**Your goal:**
Scan the data below and copy each line where "window" occurs.

**Provided entries:**
BEGIN

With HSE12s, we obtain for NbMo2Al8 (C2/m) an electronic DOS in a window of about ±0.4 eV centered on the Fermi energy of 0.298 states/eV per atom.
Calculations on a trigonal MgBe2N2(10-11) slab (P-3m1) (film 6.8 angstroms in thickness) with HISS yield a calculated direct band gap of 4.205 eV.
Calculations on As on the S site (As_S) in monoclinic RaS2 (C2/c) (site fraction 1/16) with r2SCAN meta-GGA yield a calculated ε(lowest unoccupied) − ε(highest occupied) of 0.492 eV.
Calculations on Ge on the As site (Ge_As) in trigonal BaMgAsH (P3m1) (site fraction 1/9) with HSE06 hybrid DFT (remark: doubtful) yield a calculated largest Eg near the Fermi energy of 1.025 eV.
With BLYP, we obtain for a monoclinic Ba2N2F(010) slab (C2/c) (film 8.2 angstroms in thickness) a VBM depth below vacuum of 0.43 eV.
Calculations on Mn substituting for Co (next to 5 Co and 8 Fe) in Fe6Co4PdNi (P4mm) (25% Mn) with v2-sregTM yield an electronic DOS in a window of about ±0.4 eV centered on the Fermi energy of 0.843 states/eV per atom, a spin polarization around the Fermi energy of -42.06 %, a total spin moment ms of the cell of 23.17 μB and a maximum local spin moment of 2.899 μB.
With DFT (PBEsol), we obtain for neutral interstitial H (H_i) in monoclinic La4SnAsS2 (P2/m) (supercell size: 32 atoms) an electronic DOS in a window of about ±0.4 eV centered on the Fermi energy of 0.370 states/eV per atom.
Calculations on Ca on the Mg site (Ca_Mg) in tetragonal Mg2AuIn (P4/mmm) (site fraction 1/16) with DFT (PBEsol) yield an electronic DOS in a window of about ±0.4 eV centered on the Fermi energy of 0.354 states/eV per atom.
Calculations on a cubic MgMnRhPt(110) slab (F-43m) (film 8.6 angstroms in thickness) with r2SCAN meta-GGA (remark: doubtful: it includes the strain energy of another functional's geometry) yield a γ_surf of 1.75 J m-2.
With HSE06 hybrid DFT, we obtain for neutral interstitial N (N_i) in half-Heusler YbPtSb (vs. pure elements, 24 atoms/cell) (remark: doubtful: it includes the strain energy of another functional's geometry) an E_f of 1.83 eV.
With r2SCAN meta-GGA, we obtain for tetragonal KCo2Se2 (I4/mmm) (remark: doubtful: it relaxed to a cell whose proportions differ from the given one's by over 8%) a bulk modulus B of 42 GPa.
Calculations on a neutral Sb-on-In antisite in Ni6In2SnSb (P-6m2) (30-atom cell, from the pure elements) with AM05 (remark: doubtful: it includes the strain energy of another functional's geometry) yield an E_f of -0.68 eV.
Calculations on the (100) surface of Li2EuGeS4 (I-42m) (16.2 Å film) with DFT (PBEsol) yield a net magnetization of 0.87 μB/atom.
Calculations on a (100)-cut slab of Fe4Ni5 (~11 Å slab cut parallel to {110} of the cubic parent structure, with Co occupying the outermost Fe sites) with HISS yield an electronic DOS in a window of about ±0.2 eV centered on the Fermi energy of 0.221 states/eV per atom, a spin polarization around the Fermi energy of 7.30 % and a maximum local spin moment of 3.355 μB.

END

**Solution below:**
With HSE12s, we obtain for NbMo2Al8 (C2/m) an electronic DOS in a window of about ±0.4 eV centered on the Fermi energy of 0.298 states/eV per atom.
Calculations on Mn substituting for Co (next to 5 Co and 8 Fe) in Fe6Co4PdNi (P4mm) (25% Mn) with v2-sregTM yield an electronic DOS in a window of about ±0.4 eV centered on the Fermi energy of 0.843 states/eV per atom, a spin polarization around the Fermi energy of -42.06 %, a total spin moment ms of the cell of 23.17 μB and a maximum local spin moment of 2.899 μB.
With DFT (PBEsol), we obtain for neutral interstitial H (H_i) in monoclinic La4SnAsS2 (P2/m) (supercell size: 32 atoms) an electronic DOS in a window of about ±0.4 eV centered on the Fermi energy of 0.370 states/eV per atom.
Calculations on Ca on the Mg site (Ca_Mg) in tetragonal Mg2AuIn (P4/mmm) (site fraction 1/16) with DFT (PBEsol) yield an electronic DOS in a window of about ±0.4 eV centered on the Fermi energy of 0.354 states/eV per atom.
Calculations on a (100)-cut slab of Fe4Ni5 (~11 Å slab cut parallel to {110} of the cubic parent structure, with Co occupying the outermost Fe sites) with HISS yield an electronic DOS in a window of about ±0.2 eV centered on the Fermi energy of 0.221 states/eV per atom, a spin polarization around the Fermi energy of 7.30 % and a maximum local spin moment of 3.355 μB.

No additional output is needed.